-- What is required --
For this exercise, restate the data below with no change at all.

- - - - -

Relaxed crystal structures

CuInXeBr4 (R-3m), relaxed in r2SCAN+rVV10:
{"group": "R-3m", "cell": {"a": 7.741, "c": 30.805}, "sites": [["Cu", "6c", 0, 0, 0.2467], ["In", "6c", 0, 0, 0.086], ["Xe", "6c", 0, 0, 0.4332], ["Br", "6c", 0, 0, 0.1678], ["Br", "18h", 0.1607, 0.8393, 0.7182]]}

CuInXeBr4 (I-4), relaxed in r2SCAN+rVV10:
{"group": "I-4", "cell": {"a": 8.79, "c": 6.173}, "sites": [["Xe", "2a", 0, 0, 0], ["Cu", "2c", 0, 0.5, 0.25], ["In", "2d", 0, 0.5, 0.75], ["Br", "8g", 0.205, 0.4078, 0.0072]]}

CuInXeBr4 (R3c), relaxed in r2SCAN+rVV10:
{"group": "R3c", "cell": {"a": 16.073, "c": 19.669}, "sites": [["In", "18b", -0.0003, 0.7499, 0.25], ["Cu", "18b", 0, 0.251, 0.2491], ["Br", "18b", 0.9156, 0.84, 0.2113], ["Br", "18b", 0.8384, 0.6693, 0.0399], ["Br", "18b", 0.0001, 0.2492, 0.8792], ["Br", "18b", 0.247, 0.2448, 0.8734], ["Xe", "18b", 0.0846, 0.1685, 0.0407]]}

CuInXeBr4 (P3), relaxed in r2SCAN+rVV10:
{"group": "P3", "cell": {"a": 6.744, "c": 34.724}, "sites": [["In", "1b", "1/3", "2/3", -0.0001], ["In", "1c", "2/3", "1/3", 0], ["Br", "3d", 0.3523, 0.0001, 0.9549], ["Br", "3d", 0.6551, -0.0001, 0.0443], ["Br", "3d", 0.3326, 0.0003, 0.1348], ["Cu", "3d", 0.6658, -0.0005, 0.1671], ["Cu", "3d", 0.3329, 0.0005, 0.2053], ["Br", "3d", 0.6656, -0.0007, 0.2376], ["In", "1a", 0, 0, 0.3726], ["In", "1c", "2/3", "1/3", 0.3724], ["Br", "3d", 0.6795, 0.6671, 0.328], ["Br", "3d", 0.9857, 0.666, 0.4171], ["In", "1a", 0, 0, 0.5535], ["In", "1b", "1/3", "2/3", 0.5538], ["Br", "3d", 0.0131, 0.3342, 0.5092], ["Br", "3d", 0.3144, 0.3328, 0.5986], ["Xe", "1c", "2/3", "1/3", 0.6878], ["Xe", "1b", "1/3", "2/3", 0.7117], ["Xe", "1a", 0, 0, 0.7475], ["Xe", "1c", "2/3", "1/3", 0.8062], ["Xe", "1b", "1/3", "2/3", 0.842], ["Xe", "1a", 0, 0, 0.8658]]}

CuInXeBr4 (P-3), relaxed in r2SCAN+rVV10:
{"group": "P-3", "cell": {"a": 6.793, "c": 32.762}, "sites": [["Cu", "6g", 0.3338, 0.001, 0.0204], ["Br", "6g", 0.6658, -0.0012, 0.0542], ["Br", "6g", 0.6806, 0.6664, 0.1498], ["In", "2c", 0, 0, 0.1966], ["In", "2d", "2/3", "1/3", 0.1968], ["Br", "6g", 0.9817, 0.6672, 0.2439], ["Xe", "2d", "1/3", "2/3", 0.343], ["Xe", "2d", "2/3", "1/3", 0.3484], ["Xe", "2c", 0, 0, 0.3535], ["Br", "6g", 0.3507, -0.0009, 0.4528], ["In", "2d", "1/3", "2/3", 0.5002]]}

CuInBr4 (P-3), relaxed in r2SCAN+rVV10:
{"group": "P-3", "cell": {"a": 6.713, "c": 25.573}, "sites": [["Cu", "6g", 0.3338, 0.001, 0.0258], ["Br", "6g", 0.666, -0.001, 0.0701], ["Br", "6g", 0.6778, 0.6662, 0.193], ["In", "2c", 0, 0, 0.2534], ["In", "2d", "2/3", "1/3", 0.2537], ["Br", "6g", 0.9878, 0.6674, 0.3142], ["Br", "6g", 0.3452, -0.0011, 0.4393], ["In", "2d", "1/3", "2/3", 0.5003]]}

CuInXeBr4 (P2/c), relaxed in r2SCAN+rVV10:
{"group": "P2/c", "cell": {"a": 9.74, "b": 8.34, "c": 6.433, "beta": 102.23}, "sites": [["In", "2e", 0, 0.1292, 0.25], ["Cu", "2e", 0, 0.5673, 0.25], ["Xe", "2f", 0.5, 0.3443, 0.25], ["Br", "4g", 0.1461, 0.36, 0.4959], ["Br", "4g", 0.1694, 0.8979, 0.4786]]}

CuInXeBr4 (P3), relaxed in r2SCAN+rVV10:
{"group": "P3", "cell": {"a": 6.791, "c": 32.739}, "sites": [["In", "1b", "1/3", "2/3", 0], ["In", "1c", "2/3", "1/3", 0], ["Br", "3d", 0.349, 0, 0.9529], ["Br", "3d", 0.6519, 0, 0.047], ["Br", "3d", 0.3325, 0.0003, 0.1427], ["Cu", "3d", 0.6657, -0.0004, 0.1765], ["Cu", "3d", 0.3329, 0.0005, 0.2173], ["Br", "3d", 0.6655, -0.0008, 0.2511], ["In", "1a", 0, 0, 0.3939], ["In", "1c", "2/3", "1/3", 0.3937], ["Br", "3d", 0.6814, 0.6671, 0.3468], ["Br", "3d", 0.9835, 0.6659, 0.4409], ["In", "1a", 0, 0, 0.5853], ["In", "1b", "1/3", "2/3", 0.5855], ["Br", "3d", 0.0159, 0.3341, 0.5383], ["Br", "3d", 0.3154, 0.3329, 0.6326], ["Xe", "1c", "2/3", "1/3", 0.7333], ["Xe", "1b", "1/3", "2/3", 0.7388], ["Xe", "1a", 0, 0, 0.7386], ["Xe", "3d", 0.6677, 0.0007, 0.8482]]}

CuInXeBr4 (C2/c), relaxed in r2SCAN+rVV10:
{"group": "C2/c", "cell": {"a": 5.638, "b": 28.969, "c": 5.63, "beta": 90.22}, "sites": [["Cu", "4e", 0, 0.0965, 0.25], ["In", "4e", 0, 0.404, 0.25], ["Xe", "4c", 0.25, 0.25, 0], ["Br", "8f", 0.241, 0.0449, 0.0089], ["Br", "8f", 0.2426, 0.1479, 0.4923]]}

- - - - -

-- Reply --
Relaxed crystal structures

CuInXeBr4 (R-3m), relaxed in r2SCAN+rVV10:
{"group": "R-3m", "cell": {"a": 7.741, "c": 30.805}, "sites": [["Cu", "6c", 0, 0, 0.2467], ["In", "6c", 0, 0, 0.086], ["Xe", "6c", 0, 0, 0.4332], ["Br", "6c", 0, 0, 0.1678], ["Br", "18h", 0.1607, 0.8393, 0.7182]]}

CuInXeBr4 (I-4), relaxed in r2SCAN+rVV10:
{"group": "I-4", "cell": {"a": 8.79, "c": 6.173}, "sites": [["Xe", "2a", 0, 0, 0], ["Cu", "2c", 0, 0.5, 0.25], ["In", "2d", 0, 0.5, 0.75], ["Br", "8g", 0.205, 0.4078, 0.0072]]}

CuInXeBr4 (R3c), relaxed in r2SCAN+rVV10:
{"group": "R3c", "cell": {"a": 16.073, "c": 19.669}, "sites": [["In", "18b", -0.0003, 0.7499, 0.25], ["Cu", "18b", 0, 0.251, 0.2491], ["Br", "18b", 0.9156, 0.84, 0.2113], ["Br", "18b", 0.8384, 0.6693, 0.0399], ["Br", "18b", 0.0001, 0.2492, 0.8792], ["Br", "18b", 0.247, 0.2448, 0.8734], ["Xe", "18b", 0.0846, 0.1685, 0.0407]]}

CuInXeBr4 (P3), relaxed in r2SCAN+rVV10:
{"group": "P3", "cell": {"a": 6.744, "c": 34.724}, "sites": [["In", "1b", "1/3", "2/3", -0.0001], ["In", "1c", "2/3", "1/3", 0], ["Br", "3d", 0.3523, 0.0001, 0.9549], ["Br", "3d", 0.6551, -0.0001, 0.0443], ["Br", "3d", 0.3326, 0.0003, 0.1348], ["Cu", "3d", 0.6658, -0.0005, 0.1671], ["Cu", "3d", 0.3329, 0.0005, 0.2053], ["Br", "3d", 0.6656, -0.0007, 0.2376], ["In", "1a", 0, 0, 0.3726], ["In", "1c", "2/3", "1/3", 0.3724], ["Br", "3d", 0.6795, 0.6671, 0.328], ["Br", "3d", 0.9857, 0.666, 0.4171], ["In", "1a", 0, 0, 0.5535], ["In", "1b", "1/3", "2/3", 0.5538], ["Br", "3d", 0.0131, 0.3342, 0.5092], ["Br", "3d", 0.3144, 0.3328, 0.5986], ["Xe", "1c", "2/3", "1/3", 0.6878], ["Xe", "1b", "1/3", "2/3", 0.7117], ["Xe", "1a", 0, 0, 0.7475], ["Xe", "1c", "2/3", "1/3", 0.8062], ["Xe", "1b", "1/3", "2/3", 0.842], ["Xe", "1a", 0, 0, 0.8658]]}

CuInXeBr4 (P-3), relaxed in r2SCAN+rVV10:
{"group": "P-3", "cell": {"a": 6.793, "c": 32.762}, "sites": [["Cu", "6g", 0.3338, 0.001, 0.0204], ["Br", "6g", 0.6658, -0.0012, 0.0542], ["Br", "6g", 0.6806, 0.6664, 0.1498], ["In", "2c", 0, 0, 0.1966], ["In", "2d", "2/3", "1/3", 0.1968], ["Br", "6g", 0.9817, 0.6672, 0.2439], ["Xe", "2d", "1/3", "2/3", 0.343], ["Xe", "2d", "2/3", "1/3", 0.3484], ["Xe", "2c", 0, 0, 0.3535], ["Br", "6g", 0.3507, -0.0009, 0.4528], ["In", "2d", "1/3", "2/3", 0.5002]]}

CuInBr4 (P-3), relaxed in r2SCAN+rVV10:
{"group": "P-3", "cell": {"a": 6.713, "c": 25.573}, "sites": [["Cu", "6g", 0.3338, 0.001, 0.0258], ["Br", "6g", 0.666, -0.001, 0.0701], ["Br", "6g", 0.6778, 0.6662, 0.193], ["In", "2c", 0, 0, 0.2534], ["In", "2d", "2/3", "1/3", 0.2537], ["Br", "6g", 0.9878, 0.6674, 0.3142], ["Br", "6g", 0.3452, -0.0011, 0.4393], ["In", "2d", "1/3", "2/3", 0.5003]]}

CuInXeBr4 (P2/c), relaxed in r2SCAN+rVV10:
{"group": "P2/c", "cell": {"a": 9.74, "b": 8.34, "c": 6.433, "beta": 102.23}, "sites": [["In", "2e", 0, 0.1292, 0.25], ["Cu", "2e", 0, 0.5673, 0.25], ["Xe", "2f", 0.5, 0.3443, 0.25], ["Br", "4g", 0.1461, 0.36, 0.4959], ["Br", "4g", 0.1694, 0.8979, 0.4786]]}

CuInXeBr4 (P3), relaxed in r2SCAN+rVV10:
{"group": "P3", "cell": {"a": 6.791, "c": 32.739}, "sites": [["In", "1b", "1/3", "2/3", 0], ["In", "1c", "2/3", "1/3", 0], ["Br", "3d", 0.349, 0, 0.9529], ["Br", "3d", 0.6519, 0, 0.047], ["Br", "3d", 0.3325, 0.0003, 0.1427], ["Cu", "3d", 0.6657, -0.0004, 0.1765], ["Cu", "3d", 0.3329, 0.0005, 0.2173], ["Br", "3d", 0.6655, -0.0008, 0.2511], ["In", "1a", 0, 0, 0.3939], ["In", "1c", "2/3", "1/3", 0.3937], ["Br", "3d", 0.6814, 0.6671, 0.3468], ["Br", "3d", 0.9835, 0.6659, 0.4409], ["In", "1a", 0, 0, 0.5853], ["In", "1b", "1/3", "2/3", 0.5855], ["Br", "3d", 0.0159, 0.3341, 0.5383], ["Br", "3d", 0.3154, 0.3329, 0.6326], ["Xe", "1c", "2/3", "1/3", 0.7333], ["Xe", "1b", "1/3", "2/3", 0.7388], ["Xe", "1a", 0, 0, 0.7386], ["Xe", "3d", 0.6677, 0.0007, 0.8482]]}

CuInXeBr4 (C2/c), relaxed in r2SCAN+rVV10:
{"group": "C2/c", "cell": {"a": 5.638, "b": 28.969, "c": 5.63, "beta": 90.22}, "sites": [["Cu", "4e", 0, 0.0965, 0.25], ["In", "4e", 0, 0.404, 0.25], ["Xe", "4c", 0.25, 0.25, 0], ["Br", "8f", 0.241, 0.0449, 0.0089], ["Br", "8f", 0.2426, 0.1479, 0.4923]]}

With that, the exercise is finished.